● Try it: Among the entries, find the lines with the string "atoms" and copy them.

━━ Listed entries

Relaxed structures from a DFT study of the gas-phase reaction MoOF4 + B(OH)(OSiH3)2 → Mo(OB(OSiH3)2)(OH)F4; second reactant: a molecular model of boron's hydroxyl, surface modeled: silica

They can include metastable forms and fragments. Learned potentials proposed many of the starting structures.

A free molecule (1 B, 4 F, 7 H, 1 Mo, 4 O and 2 Si atoms, singlet), relaxed in ωB97X-D3(BJ):
19
pbc="F F F"
Mo -1.294 -2.075 0.817
F 0.034 -3.35 0.987
F -1.001 -1.713 2.596
F -2.691 -3.137 1.338
F -1.522 -2.73 -0.887
O -2.435 -0.678 0.573
H -2.159 0.209 0.251
O 0.052 -0.894 0.271
B 0.27 0.394 -0.159
O -0.811 1.236 -0.282
Si -0.745 2.831 -0.805
H 0.096 3.618 0.124
H -0.199 2.873 -2.18
H -2.146 3.305 -0.779
O 1.515 0.833 -0.455
Si 2.954 -0.016 -0.366
H 4.007 0.928 -0.798
H 2.893 -1.184 -1.275
H 3.181 -0.45 1.031

The reactants' complex (1 B, 4 F, 7 H, 1 Mo, 4 O and 2 Si atoms, singlet), relaxed in ωB97X-D3(BJ):
19
pbc="F F F"
Mo 1.769 -0.904 2.163
F 0.668 0.116 3.241
F 2.302 -1.895 0.704
F 2.063 0.625 1.161
F 0.824 -2.381 2.753
O 3.117 -0.974 3.084
O -0.249 -0.858 0.857
H -0.928 -1.339 1.349
B -0.825 -0.09 -0.16
O -2.184 -0.101 -0.232
Si -3.124 0.698 -1.353
H -2.918 2.161 -1.233
H -2.771 0.244 -2.719
H -4.527 0.347 -1.041
O -0.071 0.613 -1.022
Si 1.411 0.872 -1.716
H 1.158 0.995 -3.173
H 1.968 2.141 -1.201
H 2.317 -0.269 -1.463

━━━━

● Answer to the exercise:
A free molecule (1 B, 4 F, 7 H, 1 Mo, 4 O and 2 Si atoms, singlet), relaxed in ωB97X-D3(BJ):
The reactants' complex (1 B, 4 F, 7 H, 1 Mo, 4 O and 2 Si atoms, singlet), relaxed in ωB97X-D3(BJ):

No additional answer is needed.